YOUR INSTRUCTIONS >> For each line of the data that includes the word "ground", copy the line.

GIVEN RECORDS >>
++++

Calculated properties

Task: estimate the PBE result for TiVO4 (Pc) (+1.5% biaxial strain in the (001) plane).
Answer: magnetic moment 0.17 μB per atom

Q: What does HSE06 give for niobium chromium nitride (NbCrN<sub>2</sub>) (P4/mmm, No. 123) (uniaxial strain ∥ [100]: +1.5%)?
A: The magnetic moment is 0.60 μB per atom.

Q: What does PBE give for the Fe-Pt-Ni compound FePt<sub>2</sub>Ni (P4/mmm, No. 123) (uniaxial strain ∥ [001]: +2.4%)?
A: The magnetic moment is 1.06 μB per atom.

Task: estimate the LDA result for iron platinum boride (FePtB<sub>2</sub>) (Amm2, No. 38).
Answer: magnetic moment 0.00 μB per atom

Task: estimate the PBE result for FeNi<sub>2</sub>O<sub>6</sub>Sb (R3, No. 146) (biaxially strained by -1% in the (0001) plane) (remark: doubtful).
Answer: magnetic moment 0.50 μB per atom

Task: estimate the PBEsol result for the Rh-Co compound RhCo (P-3m1, No. 164) (uniaxial strain ∥ [11-20]: +1%).
Answer: magnetic moment 0.00 μB per atom

Task: estimate the PBEsol result for La3FeAl2O9 (P4/mmm) (+2% biaxial strain in the (110) plane, other dimensions held).
Answer: magnetic moment 0.16 μB per atom

Task: estimate the r²SCAN+rVV10 result for an isolated sheet of ClOV (strained +1% along both in-plane axes).
Answer: magnetic moment 0.67 μB per atom

Q: What does PBEsol give for MnZnTe2 (P-4m2) (-1.5% biaxial strain in the (001) plane)?
A: The magnetic moment is 0.00 μB per atom.

Task: estimate the WC result for manganese boride (MnB<sub>2</sub>) (P6/mmm, No. 191) (remark: not the ground state).
Answer: magnetic moment 0.57 μB per atom
As measured, it has a saturation moment per atom of 0.0833 μB (AlB2 type, bulk magnetic measurements).

Q: What does PBE give for the V-Ni-Sn compound V<sub>4</sub>NiSn (P4/mcc, No. 124)?
A: The magnetic moment is 0.14 μB per atom.

Q: What does r²SCAN give for gold indium chromium sulfide (AuInCr<sub>4</sub>S<sub>8</sub>) (F-43m, No. 216)?
A: The magnetic moment is 0.86 μB per atom.

Q: What does PBE+U give for lanthanum silver manganese oxide (La<sub>2</sub>Ag<sub>2</sub>Mn<sub>3</sub>O<sub>10</sub>) (I4/mmm, No. 139)?
A: The magnetic moment is 0.53 μB per atom.

Q: What does PBE+U give for yttrium iron vanadium oxide (YFeVO<sub>4</sub>) (P2<sub>1</sub>/m, No. 11)?
A: The magnetic moment is 0.00 μB per atom.

Task: estimate the PBEsol result for CuO<sub>4</sub>S (Pmn2<sub>1</sub>, No. 31).
Answer: magnetic moment 0.09 μB per atom

Q: What does PBEsol give for CoNiF4 (Cmmm) (+2.4% biaxial strain in the (001) plane)?
A: The magnetic moment is 0.17 μB per atom.

Q: What does vdW-DF-cx give for Fe8Co7Ni (P4/mmm)?
A: The magnetic moment is 2.23 μB per atom.

Q: What does rev-vdW-DF2 give for NiPS<sub>3</sub> (C2/m, No. 12) (biaxially strained by -1% in the (001) plane)?
A: The magnetic moment is 0.00 μB per atom.

Task: estimate the LAK result for Nb2TiHfO8 (Pmmm).
Answer: magnetic moment 0.16 μB per atom

Task: estimate the r²SCAN result for neodymium iron silver silicide (NdFeAgSi<sub>3</sub>) (P-6m2, No. 187).
Answer: magnetic moment 0.80 μB per atom

Task: estimate the HSE06 result for potassium lanthanum chromium oxide (KLaCrO<sub>3</sub>) (Imm2, No. 44) (remark: not the ground state).
Answer: magnetic moment 0.67 μB per atom

Task: estimate the PBE result for the Fe-Ru-Ni compound Fe<sub>2</sub>RuNi (P4/mmm, No. 123) (remark: not the ground state; doubtful).
Answer: magnetic moment 1.59 μB per atom

Q: What does PBE give for IrCo2Ga3 (P4/mmm) (at 9 GPa)?
A: The magnetic moment is 0.09 μB per atom.

Task: estimate the PBE result for Re<sub>2</sub>S<sub>2</sub>SeTe (P3m1, No. 156).
Answer: magnetic moment 0.00 μB per atom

++++

THE ANSWER >>
Task: estimate the WC result for manganese boride (MnB<sub>2</sub>) (P6/mmm, No. 191) (remark: not the ground state).
Task: estimate the HSE06 result for potassium lanthanum chromium oxide (KLaCrO<sub>3</sub>) (Imm2, No. 44) (remark: not the ground state).
Task: estimate the PBE result for the Fe-Ru-Ni compound Fe<sub>2</sub>RuNi (P4/mmm, No. 123) (remark: not the ground state; doubtful).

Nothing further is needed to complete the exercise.